YOUR OBJECTIVE: Below are lines of data; restate word for word those running from the line containing "O3 0.02461 -0.00071 -0.00034" to the line containing "K9 0.01536 -0.01839 0.00073", inclusive, and no others.

SOURCE DATA:
O26 -0.00266 0.00242 -0.00333
O27 0.03396 -0.01440 0.03506
O28 0.00721 -0.01713 -0.00817
O29 -0.02299 -0.01930 0.04619
O30 -0.00036 0.00775 -0.02132
O31 -0.01217 -0.00628 0.04717
O32 0.01636 0.00845 -0.01970
O33 0.00035 -0.02968 0.06311
O34 0.00680 -0.01480 -0.00954
O35 -0.03537 -0.02450 0.05110
O36 -0.00649 -0.02317 0.05329
K1 0.00009 -0.00168 0.00173
K2 -0.00516 -0.01995 0.00389
K3 -0.00022 -0.00141 0.00189
K4 0.00004 -0.00046 0.00317
K5 0.00173 0.00344 -0.01004
K6 0.00183 0.00400 -0.00936
K7 -0.00474 0.00956 0.02027
K8 0.00097 0.00578 -0.00945
K9 -0.00409 0.00900 0.01746
K10 0.00022 -0.00111 0.00436
K11 0.00200 0.00203 -0.00972
K12 -0.00413 -0.01955 0.00549
Nb1 -0.00251 0.01011 0.01326
Nb2 -0.09100 -0.01773 0.01968
Nb3 0.00349 -0.01639 -0.02399
Nb4 -0.09179 -0.01377 0.01625
Ru1 0.00059 -0.02607 -0.01860
Ru2 0.00133 -0.00885 -0.01879
Ru3 -0.01333 -0.01340 0.03452
Ru4 0.15359 0.19422 -0.45154
Ta1 0.04446 -0.04706 0.09835
Ta2 -0.00334 0.02548 0.01861
Ta3 0.04384 -0.04492 0.09568
Ta4 0.00204 0.01159 0.01408

Ru4 moved by 0.00475 0.00580 -0.01300
O1 0.00308 0.01677 0.01651
O2 -0.00217 -0.00046 -0.00063
O3 0.02181 -0.01689 0.03834
O4 -0.00562 -0.01981 -0.00643
O5 -0.01337 -0.00806 0.01825
O6 0.00230 -0.01068 0.02452
O7 -0.00139 0.00437 0.00733
O8 0.00413 0.00089 -0.00298
O9 -0.00152 0.00056 -0.00748
O10 0.00533 -0.01758 -0.00199
O11 -0.00026 -0.00293 -0.00299
O12 0.00570 -0.00336 0.00906
O13 -0.00527 -0.02484 -0.00988
O14 -0.00323 0.00369 0.00338
O15 -0.00218 0.00053 -0.00329
O16 0.00466 -0.01483 -0.00126
O17 0.00210 -0.00112 -0.00340
O18 -0.00303 0.00211 -0.00653
O19 -0.00100 0.00246 0.00635
O20 0.00618 -0.00218 0.00244
O21 0.00027 0.00036 0.00661
O22 0.01093 0.01433 -0.03703
O23 -0.00208 0.00290 0.00240
O24 0.00554 -0.00213 0.00964
O25 0.00193 0.02053 0.01861
O26 0.00581 -0.00247 0.00615
O27 -0.03363 0.01551 -0.03396
O28 -0.00778 0.01867 0.01217
O29 0.03695 0.01902 -0.05314
O30 0.00594 -0.01381 0.02628
O31 0.01486 0.02111 -0.04043
O32 -0.01808 -0.00870 0.01996
O33 0.00203 0.02738 -0.05853
O34 -0.00759 0.01854 0.00943
O35 0.02597 0.02018 -0.04623
O36 -0.00238 0.02687 -0.06600
K1 -0.00015 0.00147 -0.00310
K2 0.00336 0.01786 -0.00512
K3 -0.00082 0.00191 -0.00284
K4 -0.00041 0.00018 -0.00400
K5 -0.00223 -0.00189 0.00833
K6 -0.00170 -0.00444 0.00687
K7 0.00440 -0.00921 -0.01797
K8 -0.00297 -0.00270 0.00657
K9 0.00430 -0.00912 -0.01799
K10 -0.00046 -0.00073 -0.00258
K11 -0.00243 -0.00292 0.00826
K12 0.00518 0.01964 -0.00382
Nb1 0.00111 -0.01740 -0.00783
Nb2 0.09117 0.01214 -0.02260
Nb3 -0.00295 0.00827 0.00885
Nb4 0.08616 0.01539 -0.02381
Ru1 0.00284 0.02392 0.01823
Ru2 -0.00651 0.00768 0.00958
Ru3 0.00795 0.01295 -0.03954
Ru4 -0.15698 -0.20078 0.44625
Ta1 -0.04330 0.03625 -0.09421
Ta2 -0.00390 -0.02619 -0.02113
Ta3 -0.04427 0.04500 -0.09432
Ta4 0.00771 -0.01421 -0.00730

Ta1 moved by 0.01500 0.00000 0.00000
O1 -0.00365 0.01135 -0.00351
O2 -0.00337 -0.00255 -0.00158
O3 0.02461 -0.00071 -0.00034
O4 0.00282 0.00657 0.00652
O5 -0.03871 -0.00406 0.00945
O6 0.00227 -0.00941 0.02271
O7 -0.01061 -0.02236 -0.00599
O8 -0.00366 0.00006 0.00019
O9 0.00189 -0.00035 0.00132
O10 -0.00246 -0.00673 -0.00884
O11 0.00025 0.00134 0.00198
O12 0.00759 -0.00221 0.00836
O13 -0.01058 0.02126 0.01451
O14 -0.00320 -0.00275 -0.00259
O15 0.00181 0.00046 0.00524
O16 0.02258 0.01112 0.00392
O17 -0.00545 -0.00021 0.00206
O18 -0.00386 0.00126 -0.00451
O19 -0.00964 0.02026 0.01377
O20 0.02334 0.00098 -0.00166
O21 -0.00341 -0.00105 -0.00260
O22 -0.00297 -0.00720 -0.00656
O23 0.00756 0.00288 -0.00337
O24 0.00357 -0.00314 0.00376
O25 0.02102 0.00066 -0.00055
O26 0.00940 0.00278 -0.00488
O27 0.00198 -0.01119 0.02733
O28 0.00124 0.00276 0.00568
O29 -0.03169 -0.00489 0.00709
O30 -0.04082 0.01184 -0.03077
O31 0.00085 0.01799 0.00345
O32 0.03622 0.00395 -0.00737
O33 -0.01239 0.00973 -0.02156
O34 -0.01377 -0.02433 -0.00667
O35 0.00667 0.00037 -0.00242
O36 0.02772 -0.00367 0.00635
K1 -0.00710 -0.00179 -0.00867
K2 -0.00021 -0.00189 -0.00200
K3 0.01615 -0.01788 0.00056
K4 -0.00759 0.00685 -0.00458
K5 -0.00671 -0.00167 -0.01174
K6 -0.00647 0.00894 -0.00670
K7 0.00114 0.00174 0.00112
K8 0.00002 0.00117 -0.00199
K9 0.01536 -0.01839 0.00073
K10 0.01635 0.01048 0.01553
K11 0.00133 0.00030 -0.00079
K12 0.01519 0.01149 0.01489
Nb1 0.00043 -0.01996 -0.00857
Nb2 -0.02936 0.00540 -0.02810
Nb3 -0.00956 -0.01893 -0.01358
Nb4 0.16041 0.02028 -0.05627
Ru1 0.00404 -0.01437 -0.01055
Ru2 0.00144 0.01312 0.00198
Ru3 0.12989 0.02029 -0.04820
Ru4 0.03044 -0.02516 0.05022
Ta1 -0.37980 -0.00397 -0.00095
Ta2 -0.01218 -0.00260 0.00132
Ta3 0.05057 -0.02667 0.06871
Ta4 0.01309 0.03240 0.01974

Ta1 moved by -0.01500 0.00000 0.00000
O1 0.00170 -0.01064 0.00130
O2 -0.00462 0.00150 0.00229
O3 -0.02382 -0.00015 0.00199
O4 -0.00007 0.00100 -0.00123
O5 0.04577 0.00510 -0.01230
O6 -0.00413 0.00973 -0.02180
O7 0.01000 0.02840 0.00963
O8 0.00545 0.00036 -0.00366
O9 0.00041 -0.00032 0.00246
O10 0.00408 0.01229 0.01167
O11 -0.00580 -0.00359 -0.00003
O12 0.00010 -0.00517 0.00407
O13 0.01416 -0.02270 -0.01550
O14 0.00268 0.00458 -0.00026
O15 -0.00241 0.00092 -0.00581
O16 -0.02260 0.00051 -0.00169
O17 0.00407 0.00037 -0.00179
O18 0.00187 0.00308 -0.00196
O19 0.00979 -0.01889 -0.01233
O20 -0.03311 -0.00377 0.00340
O21 0.00269 0.00003 0.00163
O22 0.00117 0.01128 0.00962
O23 -0.00507 -0.00249 -0.00144
O24 0.00470 -0.00346 0.01068
O25 -0.02493 0.00874 0.00281
O26 -0.00611 -0.00282 0.00769
O27 -0.00149 0.01234 -0.02630
O28 -0.00189 -0.00124 -0.00167
O29 0.03784 0.00339 -0.01119
O30 0.04665 -0.01793 0.03582
O31 0.00183 -0.00461 0.00255
O32 -0.02551 -0.00157 0.00176
O33 0.01029 -0.00884 0.01934
O34 0.01319 0.02818 0.00644
O35 -0.00819 -0.00332 0.00442
O36 -0.03146 0.00375 -0.01085
K1 0.00697 0.00150 0.00718
K2 -0.00152 0.00020 0.00065
K3 -0.01750 0.01883 -0.00154
K4 0.00715 -0.00700 0.00371
K5 0.00629 0.00322 0.01011
K6 0.00670 -0.00944 0.00427
K7 -0.00139 -0.00158 0.00077
K8 -0.00201 0.00186 -0.00093
K9 -0.01491 0.01795 -0.00086
K10 -0.01689 -0.01260 -0.01410
K11 -0.00178 -0.00112 -0.00065
K12 -0.01392 -0.01152 -0.01271
Nb1 -0.00187 0.01267 0.01400
Nb2 0.03019 -0.01093 0.02506
Nb3 0.01016 0.01069 -0.00159
Nb4 -0.16801 -0.01912 0.04968
Ru1 -0.00054 0.01231 0.01024
Ru2 -0.00672 -0.01468 -0.01134
Ru3 -0.13462 -0.02054 0.04268
Ru4 -0.03383 0.01826 -0.05521
Ta1 0.38078 -0.00713 0.00544
Ta2 0.00494 0.00220 -0.00370
Ta3 -0.05153 0.02702 -0.06792
Ta4 -0.00335 -0.03511 -0.01302

Ta1 moved by -0.00300 0.01470 -0.00002
O1 0.00312 -0.03588 -0.00834
O2 -0.02777 -0.01875 0.00683
O3 -0.00698 0.02834 -0.00221
O4 0.00190 -0.00045 0.00097
O5 0.01638 0.00152 -0.00106
O6 -0.00116 0.00014 0.00311
O7 -0.00248 0.00175 0.00325
O8 0.00295 0.00181 -0.00502
O9 -0.01149 0.00047 -0.02551
O10 0.00178 0.01248 0.00755
O11 0.02082 -0.00744 -0.01376
O12 0.02687 -0.04672 0.03811
O13 0.00315 0.00462 -0.00021
O14 -0.02386 -0.01776 0.00563
O15 -0.00086 0.00249 -0.00555
O16 -0.00452 0.03958 0.00616
O17 0.00293 0.00201 -0.00354
O18 -0.00118 -0.00074 -0.00179
O19 0.00129 0.00628 0.00114
O20 -0.00172 0.02775 -0.00241
O21 -0.00040 -0.00356 0.00120
O22 -0.00016 0.01043 0.00609
O23 0.02448 -0.00747 -0.01749
O24 -0.00823 -0.00294 -0.02050
O25 -0.00548 0.04907 0.01197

OUTPUT OF THE EXERCISE:
O3 0.02461 -0.00071 -0.00034
O4 0.00282 0.00657 0.00652
O5 -0.03871 -0.00406 0.00945
O6 0.00227 -0.00941 0.02271
O7 -0.01061 -0.02236 -0.00599
O8 -0.00366 0.00006 0.00019
O9 0.00189 -0.00035 0.00132
O10 -0.00246 -0.00673 -0.00884
O11 0.00025 0.00134 0.00198
O12 0.00759 -0.00221 0.00836
O13 -0.01058 0.02126 0.01451
O14 -0.00320 -0.00275 -0.00259
O15 0.00181 0.00046 0.00524
O16 0.02258 0.01112 0.00392
O17 -0.00545 -0.00021 0.00206
O18 -0.00386 0.00126 -0.00451
O19 -0.00964 0.02026 0.01377
O20 0.02334 0.00098 -0.00166
O21 -0.00341 -0.00105 -0.00260
O22 -0.00297 -0.00720 -0.00656
O23 0.00756 0.00288 -0.00337
O24 0.00357 -0.00314 0.00376
O25 0.02102 0.00066 -0.00055
O26 0.00940 0.00278 -0.00488
O27 0.00198 -0.01119 0.02733
O28 0.00124 0.00276 0.00568
O29 -0.03169 -0.00489 0.00709
O30 -0.04082 0.01184 -0.03077
O31 0.00085 0.01799 0.00345
O32 0.03622 0.00395 -0.00737
O33 -0.01239 0.00973 -0.02156
O34 -0.01377 -0.02433 -0.00667
O35 0.00667 0.00037 -0.00242
O36 0.02772 -0.00367 0.00635
K1 -0.00710 -0.00179 -0.00867
K2 -0.00021 -0.00189 -0.00200
K3 0.01615 -0.01788 0.00056
K4 -0.00759 0.00685 -0.00458
K5 -0.00671 -0.00167 -0.01174
K6 -0.00647 0.00894 -0.00670
K7 0.00114 0.00174 0.00112
K8 0.00002 0.00117 -0.00199
K9 0.01536 -0.01839 0.00073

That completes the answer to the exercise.